### Task to complete
What is needed here is an exact repetition of the records below, beginning at the line that has "constant ε$_0$ 8.0 |" and stopping after the line that has "34.9 ×10⁻¹⁶ Ω m²".

** Extracted material follows **

Output of a DFT surrogate for known or invented materials (not calculations):

ScNiGa2 on AlGaN2(000-1); ML-r2SCAN with HSE06 band edges (remark: this method failed a lab check); φ_Bp 2.6 eV
NbAu2 on top of AlAs(110); ML-r2SCAN with HSE06 band edges (remark: this method failed a lab check); φ_Bp 1.1 eV
HfSi2 on top of c-BN(001); ML-r2SCAN with HSE06 band edges (remark: this method failed a lab check); φ_Bp 2.7 eV
NbC on top of Ga2AsP(110); ML-r2SCAN with HSE06 band edges (remark: this method failed a lab check); φ_Bp 0.9 eV
TiAl2 on top of GaN(10-10); ML-r2SCAN with HSE06 band edges (remark: this method failed a lab check); φ_Bp 2.5 eV
Zr2Si on top of GaAs(110); ML-r2SCAN with HSE06 band edges (remark: this method failed a lab check); φ_Bp 0.7 eV
Zr3Ga2 on top of CdS(10-10); ML-r2SCAN with HSE06 band edges (remark: this method failed a lab check); φ_Bp 2.1 eV
CoPt on top of ZnO(0001); ML-r2SCAN with HSE06 band edges (remark: this method failed a lab check); φ_Bp 1.9 eV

| Formula | Symmetry | Case | Theory | Remark | Result |
|---|---|---|---|---|---|
| LaPd5 on Ga2AsP(001) | - | - | ML-r²SCAN with HSE06 band edges | this method failed a lab check | n-SBH 1.16 eV |
| Sr$_2$Cl$_3$F$_{13}$ | P$\bar{1}$ | - | ML-PBE0 | - | electronic contribution to the dielectric constant 2.24 |
| Sr$_6$Y$_2$Al$_4$O$_{15}$ | C2 | N atom occupying an O lattice site | ML-DD-RSH-CAM | further charges may be stable | (0/-1) CTL above the VBM 3.64 eV |
| TiMn$_7$Be$_6$Tc$_2$ | Im$\bar{3}$m | - | ML-r²SCAN | - | formation energy per atom -0.09 eV atom⁻¹ |
| HfPt deposited on a-HfO$_2$ | - | - | ML-r²SCAN | a learned potential made the glass | unrelaxed work of adhesion 3.53 J/m2 |
| Ba$_2$CaMoO$_6$(111) surface | P2$_1$/c | - | ML-r²SCAN | - | surface energy per unit area 1.00 J/m2 |
| TlPbRhCl$_6$ | P312 | - | ML-r²SCAN+U+rVV10 | - | electron band mass 2.43 mₑ |
| SrNiF$_6$(0001) surface | R$\bar{3}$m | from the bulk band edges | ML-HSE | - | E$_{vac}$ − E$_{VBM}$ 10.91 eV |
| Au2FeSiTe4 | Pmn21 | Au vacancy | ML-r²SCAN with HSE06 band edges | further charges may be stable | (0/-1) CTL above the VBM 0.06 eV |
| KNbO$_3$/SrHf$_{0.5}$Ti$_{0.5}$O$_3$, coherently strained to (001)-oriented Ba$_{0.5}$Pb$_{0.5}$TiO$_3$ | - | - | an ML model of a dielectric-dependent hybrid + spin-orbit coupling | this method failed a lab check | valence-band edge of KNbO$_3$ above that of SrHf$_{0.5}$Ti$_{0.5}$O$_3$ 0.22 eV |
| GdB$_6$ on top of GaAs (001) | - | - | ML-r²SCAN with HSE06 band edges | this method failed a lab check; 4f levels left out | n-SBH 0.37 eV |
| Na6MgF8 | Fdd2 | - | ML-r²SCAN | - | compression modulus 49.9 GPa |
| ScIr on top of CdZnTe$_2$ (001) | - | - | ML-r²SCAN | - | interfacial energy per unit area (γ$_{int}$) 0.50 J/m2 |
| RhTa$_2$Mn | Cmcm | - | ML-r²SCAN | - | estimated band-gap energy 0.00 eV |
| CaNiWO$_6$ | C2 | - | ML-r²SCAN+U | - | formation energy per atom -2.05 eV atom⁻¹ |
| Ca$_3$Ti$_3$WN$_8$ | R$\bar{3}$m | - | ML-r²SCAN | - | hole effective mass 0.47 mₑ |
| ScAuZn$_2$ | F$\bar{4}$3m | - | ML-r²SCAN | - | shear elastic modulus 26.2 GPa |
| 58.8SiO$_2$·28.2HfO$_2$·6.8Nb$_2$O$_5$·6.2Ga$_2$O$_3$ glass | - | - | ML-r²SCAN | a learned potential made the glass | static dielectric constant ε$_0$ 8.0 |
| ZrAg$_2$SeS$_2$ | C2/m | - | ML-r²SCAN+rVV10 | - | average linear thermal expansivity at room temperature 11.9 10⁻⁶/K |
| Sc$_5$Bi$_3$(11$\bar{2}$2) surface | P6$_3$/mcm | - | ML-GGA-PBEsol | - | surface energy per unit area 0.95 J/m2 |
| Na2HgSnTe2Se2(100) | C2, monoclinic | - | an ML model of the study of adsorption in HSE06 (starting from r²SCAN+rVV10's structures) | - | E$_{ads}$(S) from HSE06 0.60 eV |
| Sn$_{73}$Te$_{11}$S$_{16}$ glass | - | - | ML-r²SCAN | a learned potential made the glass | static dielectric constant ε$_0$ 31.8 |
| La$_4$Ge$_{52}$Te$_{32}$Se$_{12}$ glass | - | - | ML-r²SCAN+rVV10 | a learned potential made the glass | modulus of elasticity 34.8 GPa |
| amorphous Ge22In15Se63 | - | - | ML-r²SCAN | a learned potential made the glass | static dielectric constant ε$_0$ 12.5 |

* Ba6Li2MgGe3O12 [P21/c]: ML-r2SCAN shifted to the HSE06 gap birefringence Δn at 589 nm 0.028
* Ba6In2Cu2PdPt [No. 160]: ML-r2SCAN+rVV10 N(EF) 0.684 per eV per atom
* CaLaGa4Pd2 [No. 38]: ML-r2SCAN meta-GGA ε″(633 nm) 17.8
* CaNb2As2 [I4/mmm]: ML-r2SCAN meta-GGA reflectivity (633 nm) 42.9 %
* ZnIr5 [No. 38]: ML-r2SCAN meta-GGA transport spin polarisation 6 %
* CaMg4O5 [No. 87], calcium vacancy defect, under the most favorable growth conditions for the defect: ML-r2SCAN with HSE06 band edges (remark: further charges may be stable) formation energy E_f of the defect with charge +2 for a Fermi level at the top of the valence band 2.61 eV
* Mg2Sc2Zn2In9Co9 [No. 166]: ML-r2SCAN meta-GGA dip reflectance 49.9 %
* Sn2Al2GaSb [No. 122]: ML-r2SCAN meta-GGA centroid of the phonon DOS 172 cm^-1
* NpSm6O12 [No. 148]: ML-r2SCAN meta-GGA hole effective mass in the ab plane 16.3 m_0
* VTiIn2 [No. 139]: ML-r2SCAN meta-GGA ρλ product along the least favorable axis 34.9 ×10⁻¹⁶ Ω m²
* Li4Y2Ga2SeCl2O9 [No. 9]: ML-HSE06 hybrid DFT electronic polarizability 25.7 Å³ per formula unit
* Sr3O2F4 [P21/c]: ML-r2SCAN+U zone-center wavenumber νLO of the highest longitudinal mode 749 cm^-1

** End of Extracted material **

### Response for this exercise
| 58.8SiO$_2$·28.2HfO$_2$·6.8Nb$_2$O$_5$·6.2Ga$_2$O$_3$ glass | - | - | ML-r²SCAN | a learned potential made the glass | static dielectric constant ε$_0$ 8.0 |
| ZrAg$_2$SeS$_2$ | C2/m | - | ML-r²SCAN+rVV10 | - | average linear thermal expansivity at room temperature 11.9 10⁻⁶/K |
| Sc$_5$Bi$_3$(11$\bar{2}$2) surface | P6$_3$/mcm | - | ML-GGA-PBEsol | - | surface energy per unit area 0.95 J/m2 |
| Na2HgSnTe2Se2(100) | C2, monoclinic | - | an ML model of the study of adsorption in HSE06 (starting from r²SCAN+rVV10's structures) | - | E$_{ads}$(S) from HSE06 0.60 eV |
| Sn$_{73}$Te$_{11}$S$_{16}$ glass | - | - | ML-r²SCAN | a learned potential made the glass | static dielectric constant ε$_0$ 31.8 |
| La$_4$Ge$_{52}$Te$_{32}$Se$_{12}$ glass | - | - | ML-r²SCAN+rVV10 | a learned potential made the glass | modulus of elasticity 34.8 GPa |
| amorphous Ge22In15Se63 | - | - | ML-r²SCAN | a learned potential made the glass | static dielectric constant ε$_0$ 12.5 |

* Ba6Li2MgGe3O12 [P21/c]: ML-r2SCAN shifted to the HSE06 gap birefringence Δn at 589 nm 0.028
* Ba6In2Cu2PdPt [No. 160]: ML-r2SCAN+rVV10 N(EF) 0.684 per eV per atom
* CaLaGa4Pd2 [No. 38]: ML-r2SCAN meta-GGA ε″(633 nm) 17.8
* CaNb2As2 [I4/mmm]: ML-r2SCAN meta-GGA reflectivity (633 nm) 42.9 %
* ZnIr5 [No. 38]: ML-r2SCAN meta-GGA transport spin polarisation 6 %
* CaMg4O5 [No. 87], calcium vacancy defect, under the most favorable growth conditions for the defect: ML-r2SCAN with HSE06 band edges (remark: further charges may be stable) formation energy E_f of the defect with charge +2 for a Fermi level at the top of the valence band 2.61 eV
* Mg2Sc2Zn2In9Co9 [No. 166]: ML-r2SCAN meta-GGA dip reflectance 49.9 %
* Sn2Al2GaSb [No. 122]: ML-r2SCAN meta-GGA centroid of the phonon DOS 172 cm^-1
* NpSm6O12 [No. 148]: ML-r2SCAN meta-GGA hole effective mass in the ab plane 16.3 m_0
* VTiIn2 [No. 139]: ML-r2SCAN meta-GGA ρλ product along the least favorable axis 34.9 ×10⁻¹⁶ Ω m²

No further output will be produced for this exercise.